# WHAT YOU NEED TO DO:
Your answer is a copy of every line in the records where "finite" appears.

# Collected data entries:

───

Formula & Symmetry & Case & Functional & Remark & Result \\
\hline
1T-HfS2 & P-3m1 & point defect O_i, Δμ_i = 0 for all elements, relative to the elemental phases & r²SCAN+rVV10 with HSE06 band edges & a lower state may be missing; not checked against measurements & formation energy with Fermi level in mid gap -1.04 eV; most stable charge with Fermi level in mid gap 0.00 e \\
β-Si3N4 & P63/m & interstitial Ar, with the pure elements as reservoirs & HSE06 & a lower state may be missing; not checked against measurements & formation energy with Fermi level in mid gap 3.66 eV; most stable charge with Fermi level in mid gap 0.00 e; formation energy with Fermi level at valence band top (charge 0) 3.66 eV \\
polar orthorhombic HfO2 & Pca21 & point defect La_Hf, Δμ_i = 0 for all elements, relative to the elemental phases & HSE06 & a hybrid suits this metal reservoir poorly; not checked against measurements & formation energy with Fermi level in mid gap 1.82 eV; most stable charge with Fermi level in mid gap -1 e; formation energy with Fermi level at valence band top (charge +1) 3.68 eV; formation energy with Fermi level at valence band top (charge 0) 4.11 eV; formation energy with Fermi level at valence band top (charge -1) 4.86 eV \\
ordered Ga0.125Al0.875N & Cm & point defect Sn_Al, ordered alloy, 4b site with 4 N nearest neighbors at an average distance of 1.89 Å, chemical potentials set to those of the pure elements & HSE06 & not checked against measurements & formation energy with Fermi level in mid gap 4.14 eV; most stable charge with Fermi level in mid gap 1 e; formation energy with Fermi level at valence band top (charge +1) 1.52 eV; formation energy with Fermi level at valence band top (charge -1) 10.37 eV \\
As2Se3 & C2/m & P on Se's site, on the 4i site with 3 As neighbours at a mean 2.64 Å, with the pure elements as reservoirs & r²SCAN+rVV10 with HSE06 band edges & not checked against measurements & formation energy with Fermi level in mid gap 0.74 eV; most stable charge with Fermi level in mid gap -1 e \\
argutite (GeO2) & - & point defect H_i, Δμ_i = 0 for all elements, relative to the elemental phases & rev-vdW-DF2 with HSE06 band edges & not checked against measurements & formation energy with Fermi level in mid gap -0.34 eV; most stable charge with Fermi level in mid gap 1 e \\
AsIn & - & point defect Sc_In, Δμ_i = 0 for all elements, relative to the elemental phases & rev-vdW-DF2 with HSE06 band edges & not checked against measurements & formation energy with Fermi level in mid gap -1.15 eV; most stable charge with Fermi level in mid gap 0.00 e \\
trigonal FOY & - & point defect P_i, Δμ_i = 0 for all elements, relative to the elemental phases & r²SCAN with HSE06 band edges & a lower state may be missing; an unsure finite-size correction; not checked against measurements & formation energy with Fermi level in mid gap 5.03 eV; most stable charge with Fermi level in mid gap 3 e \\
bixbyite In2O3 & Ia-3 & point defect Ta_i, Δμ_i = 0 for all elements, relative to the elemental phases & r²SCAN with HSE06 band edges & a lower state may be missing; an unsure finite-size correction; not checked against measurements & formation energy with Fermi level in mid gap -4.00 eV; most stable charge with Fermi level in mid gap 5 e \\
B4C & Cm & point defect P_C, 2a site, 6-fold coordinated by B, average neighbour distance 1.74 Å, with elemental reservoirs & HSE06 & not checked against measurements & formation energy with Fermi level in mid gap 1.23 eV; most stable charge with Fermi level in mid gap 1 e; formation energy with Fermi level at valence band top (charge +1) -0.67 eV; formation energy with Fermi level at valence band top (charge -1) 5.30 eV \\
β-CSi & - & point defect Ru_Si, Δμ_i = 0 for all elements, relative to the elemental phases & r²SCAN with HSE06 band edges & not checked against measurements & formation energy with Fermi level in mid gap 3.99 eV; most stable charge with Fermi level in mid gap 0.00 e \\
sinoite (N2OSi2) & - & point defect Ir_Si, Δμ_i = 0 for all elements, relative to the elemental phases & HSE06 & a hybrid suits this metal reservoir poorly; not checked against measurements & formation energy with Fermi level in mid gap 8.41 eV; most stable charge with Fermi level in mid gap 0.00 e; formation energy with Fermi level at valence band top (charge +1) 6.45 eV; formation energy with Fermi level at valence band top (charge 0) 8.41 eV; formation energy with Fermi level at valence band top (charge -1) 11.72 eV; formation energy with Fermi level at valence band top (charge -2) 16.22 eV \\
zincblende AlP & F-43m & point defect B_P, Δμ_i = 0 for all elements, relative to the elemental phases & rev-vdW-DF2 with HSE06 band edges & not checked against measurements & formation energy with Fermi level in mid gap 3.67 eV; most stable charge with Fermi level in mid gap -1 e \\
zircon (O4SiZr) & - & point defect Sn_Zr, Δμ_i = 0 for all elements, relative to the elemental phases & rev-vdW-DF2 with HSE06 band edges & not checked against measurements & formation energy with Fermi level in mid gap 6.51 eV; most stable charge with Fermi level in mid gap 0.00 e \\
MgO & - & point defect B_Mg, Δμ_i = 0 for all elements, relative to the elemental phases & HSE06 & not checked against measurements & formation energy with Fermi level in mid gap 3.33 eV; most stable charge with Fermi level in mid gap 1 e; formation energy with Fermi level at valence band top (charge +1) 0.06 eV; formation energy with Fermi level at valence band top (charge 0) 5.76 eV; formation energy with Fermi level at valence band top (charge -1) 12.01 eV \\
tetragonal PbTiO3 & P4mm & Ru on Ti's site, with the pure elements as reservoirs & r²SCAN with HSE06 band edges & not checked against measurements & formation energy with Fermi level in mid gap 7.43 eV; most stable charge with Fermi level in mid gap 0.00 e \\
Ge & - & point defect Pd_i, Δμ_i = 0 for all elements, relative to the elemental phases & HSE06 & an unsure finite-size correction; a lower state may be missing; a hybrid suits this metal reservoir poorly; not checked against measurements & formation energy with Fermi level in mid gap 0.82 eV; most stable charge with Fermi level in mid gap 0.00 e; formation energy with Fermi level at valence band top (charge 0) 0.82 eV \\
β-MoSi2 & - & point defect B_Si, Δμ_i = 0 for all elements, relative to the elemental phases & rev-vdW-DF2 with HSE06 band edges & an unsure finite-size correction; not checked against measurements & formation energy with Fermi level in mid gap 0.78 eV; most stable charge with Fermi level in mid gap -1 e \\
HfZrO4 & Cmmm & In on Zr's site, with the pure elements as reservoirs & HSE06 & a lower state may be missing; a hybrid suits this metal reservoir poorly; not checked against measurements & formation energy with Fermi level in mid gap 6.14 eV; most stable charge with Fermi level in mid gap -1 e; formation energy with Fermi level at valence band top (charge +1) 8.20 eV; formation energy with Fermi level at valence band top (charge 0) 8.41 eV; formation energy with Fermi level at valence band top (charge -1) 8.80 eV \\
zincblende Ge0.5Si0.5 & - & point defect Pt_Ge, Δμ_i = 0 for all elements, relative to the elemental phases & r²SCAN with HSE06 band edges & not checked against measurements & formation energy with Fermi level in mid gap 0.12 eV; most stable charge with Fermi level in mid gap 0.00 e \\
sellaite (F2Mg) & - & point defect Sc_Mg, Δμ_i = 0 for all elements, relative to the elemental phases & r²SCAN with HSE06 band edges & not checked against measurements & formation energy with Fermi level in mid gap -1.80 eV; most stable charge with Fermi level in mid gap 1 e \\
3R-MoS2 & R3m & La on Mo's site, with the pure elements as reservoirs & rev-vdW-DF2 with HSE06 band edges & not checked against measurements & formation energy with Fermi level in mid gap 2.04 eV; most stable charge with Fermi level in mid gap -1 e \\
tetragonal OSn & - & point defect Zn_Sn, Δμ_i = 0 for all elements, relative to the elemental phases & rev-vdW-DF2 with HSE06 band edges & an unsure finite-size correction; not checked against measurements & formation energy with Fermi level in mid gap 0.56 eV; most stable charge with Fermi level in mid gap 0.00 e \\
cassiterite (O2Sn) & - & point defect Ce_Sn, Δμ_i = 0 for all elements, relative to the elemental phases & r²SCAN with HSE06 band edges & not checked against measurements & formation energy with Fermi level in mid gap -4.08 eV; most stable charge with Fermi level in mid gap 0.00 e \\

───

# YOUR SOLUTION:
trigonal FOY & - & point defect P_i, Δμ_i = 0 for all elements, relative to the elemental phases & r²SCAN with HSE06 band edges & a lower state may be missing; an unsure finite-size correction; not checked against measurements & formation energy with Fermi level in mid gap 5.03 eV; most stable charge with Fermi level in mid gap 3 e \\
bixbyite In2O3 & Ia-3 & point defect Ta_i, Δμ_i = 0 for all elements, relative to the elemental phases & r²SCAN with HSE06 band edges & a lower state may be missing; an unsure finite-size correction; not checked against measurements & formation energy with Fermi level in mid gap -4.00 eV; most stable charge with Fermi level in mid gap 5 e \\
Ge & - & point defect Pd_i, Δμ_i = 0 for all elements, relative to the elemental phases & HSE06 & an unsure finite-size correction; a lower state may be missing; a hybrid suits this metal reservoir poorly; not checked against measurements & formation energy with Fermi level in mid gap 0.82 eV; most stable charge with Fermi level in mid gap 0.00 e; formation energy with Fermi level at valence band top (charge 0) 0.82 eV \\
β-MoSi2 & - & point defect B_Si, Δμ_i = 0 for all elements, relative to the elemental phases & rev-vdW-DF2 with HSE06 band edges & an unsure finite-size correction; not checked against measurements & formation energy with Fermi level in mid gap 0.78 eV; most stable charge with Fermi level in mid gap -1 e \\
tetragonal OSn & - & point defect Zn_Sn, Δμ_i = 0 for all elements, relative to the elemental phases & rev-vdW-DF2 with HSE06 band edges & an unsure finite-size correction; not checked against measurements & formation energy with Fermi level in mid gap 0.56 eV; most stable charge with Fermi level in mid gap 0.00 e \\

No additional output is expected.